TASK TO CARRY OUT: In the records below, begin at the line containing "With ML-r²SCAN+U, we" and end at the line containing "Calculations on CsMnTe2"; quote every line in that span exactly, including both boundary lines, and no others.
■ ■ ■
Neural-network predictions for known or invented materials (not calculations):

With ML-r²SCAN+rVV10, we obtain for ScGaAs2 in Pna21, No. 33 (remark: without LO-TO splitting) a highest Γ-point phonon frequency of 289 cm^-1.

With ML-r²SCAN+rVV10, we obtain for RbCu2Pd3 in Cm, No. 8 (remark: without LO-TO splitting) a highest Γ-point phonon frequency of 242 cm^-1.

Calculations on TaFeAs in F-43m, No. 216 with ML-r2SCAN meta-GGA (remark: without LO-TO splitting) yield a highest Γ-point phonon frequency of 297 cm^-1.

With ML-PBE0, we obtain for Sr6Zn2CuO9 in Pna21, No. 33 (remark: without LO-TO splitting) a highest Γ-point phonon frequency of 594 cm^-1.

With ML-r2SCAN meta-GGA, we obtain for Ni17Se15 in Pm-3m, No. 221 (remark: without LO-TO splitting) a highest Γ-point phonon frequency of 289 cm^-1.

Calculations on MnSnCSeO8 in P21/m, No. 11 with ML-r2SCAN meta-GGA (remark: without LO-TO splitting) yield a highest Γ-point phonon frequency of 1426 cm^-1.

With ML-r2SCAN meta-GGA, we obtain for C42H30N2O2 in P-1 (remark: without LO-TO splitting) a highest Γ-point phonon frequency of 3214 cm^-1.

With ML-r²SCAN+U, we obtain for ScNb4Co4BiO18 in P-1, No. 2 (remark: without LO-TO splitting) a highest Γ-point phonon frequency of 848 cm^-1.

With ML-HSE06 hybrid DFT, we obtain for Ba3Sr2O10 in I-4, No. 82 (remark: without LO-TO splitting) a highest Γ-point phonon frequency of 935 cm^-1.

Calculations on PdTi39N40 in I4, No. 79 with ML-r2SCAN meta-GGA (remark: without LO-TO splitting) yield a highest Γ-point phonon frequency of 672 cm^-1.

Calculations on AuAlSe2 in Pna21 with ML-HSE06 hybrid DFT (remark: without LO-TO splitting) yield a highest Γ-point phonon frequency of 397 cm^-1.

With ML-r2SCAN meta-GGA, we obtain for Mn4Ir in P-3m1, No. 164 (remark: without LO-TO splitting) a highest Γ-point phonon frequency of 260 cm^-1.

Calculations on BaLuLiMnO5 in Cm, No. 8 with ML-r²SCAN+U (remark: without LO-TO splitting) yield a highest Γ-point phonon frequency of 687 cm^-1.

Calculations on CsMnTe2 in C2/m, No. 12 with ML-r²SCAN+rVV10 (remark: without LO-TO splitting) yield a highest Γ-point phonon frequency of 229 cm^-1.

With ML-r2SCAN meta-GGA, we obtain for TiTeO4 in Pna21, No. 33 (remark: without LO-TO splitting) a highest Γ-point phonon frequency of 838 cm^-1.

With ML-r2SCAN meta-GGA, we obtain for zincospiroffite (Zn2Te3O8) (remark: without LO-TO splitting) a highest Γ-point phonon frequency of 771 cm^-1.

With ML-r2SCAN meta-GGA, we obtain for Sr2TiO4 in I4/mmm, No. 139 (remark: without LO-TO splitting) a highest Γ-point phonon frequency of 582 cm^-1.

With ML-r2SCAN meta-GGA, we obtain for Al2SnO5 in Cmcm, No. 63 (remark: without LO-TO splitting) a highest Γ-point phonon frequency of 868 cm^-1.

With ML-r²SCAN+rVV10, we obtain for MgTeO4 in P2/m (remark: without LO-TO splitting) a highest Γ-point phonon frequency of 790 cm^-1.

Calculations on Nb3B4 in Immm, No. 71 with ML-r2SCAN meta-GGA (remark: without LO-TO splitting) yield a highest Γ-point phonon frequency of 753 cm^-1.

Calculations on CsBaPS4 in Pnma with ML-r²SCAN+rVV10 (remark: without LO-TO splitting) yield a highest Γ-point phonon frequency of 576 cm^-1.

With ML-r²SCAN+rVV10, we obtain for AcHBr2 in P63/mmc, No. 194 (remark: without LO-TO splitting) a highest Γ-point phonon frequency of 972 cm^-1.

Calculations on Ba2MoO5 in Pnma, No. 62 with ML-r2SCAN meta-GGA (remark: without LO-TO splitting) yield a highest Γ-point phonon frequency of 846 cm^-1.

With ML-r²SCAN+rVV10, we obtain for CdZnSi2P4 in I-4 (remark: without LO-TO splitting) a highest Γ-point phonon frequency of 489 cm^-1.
■ ■ ■
TASK SOLUTION:
With ML-r²SCAN+U, we obtain for ScNb4Co4BiO18 in P-1, No. 2 (remark: without LO-TO splitting) a highest Γ-point phonon frequency of 848 cm^-1.

With ML-HSE06 hybrid DFT, we obtain for Ba3Sr2O10 in I-4, No. 82 (remark: without LO-TO splitting) a highest Γ-point phonon frequency of 935 cm^-1.

Calculations on PdTi39N40 in I4, No. 79 with ML-r2SCAN meta-GGA (remark: without LO-TO splitting) yield a highest Γ-point phonon frequency of 672 cm^-1.

Calculations on AuAlSe2 in Pna21 with ML-HSE06 hybrid DFT (remark: without LO-TO splitting) yield a highest Γ-point phonon frequency of 397 cm^-1.

With ML-r2SCAN meta-GGA, we obtain for Mn4Ir in P-3m1, No. 164 (remark: without LO-TO splitting) a highest Γ-point phonon frequency of 260 cm^-1.

Calculations on BaLuLiMnO5 in Cm, No. 8 with ML-r²SCAN+U (remark: without LO-TO splitting) yield a highest Γ-point phonon frequency of 687 cm^-1.

Calculations on CsMnTe2 in C2/m, No. 12 with ML-r²SCAN+rVV10 (remark: without LO-TO splitting) yield a highest Γ-point phonon frequency of 229 cm^-1.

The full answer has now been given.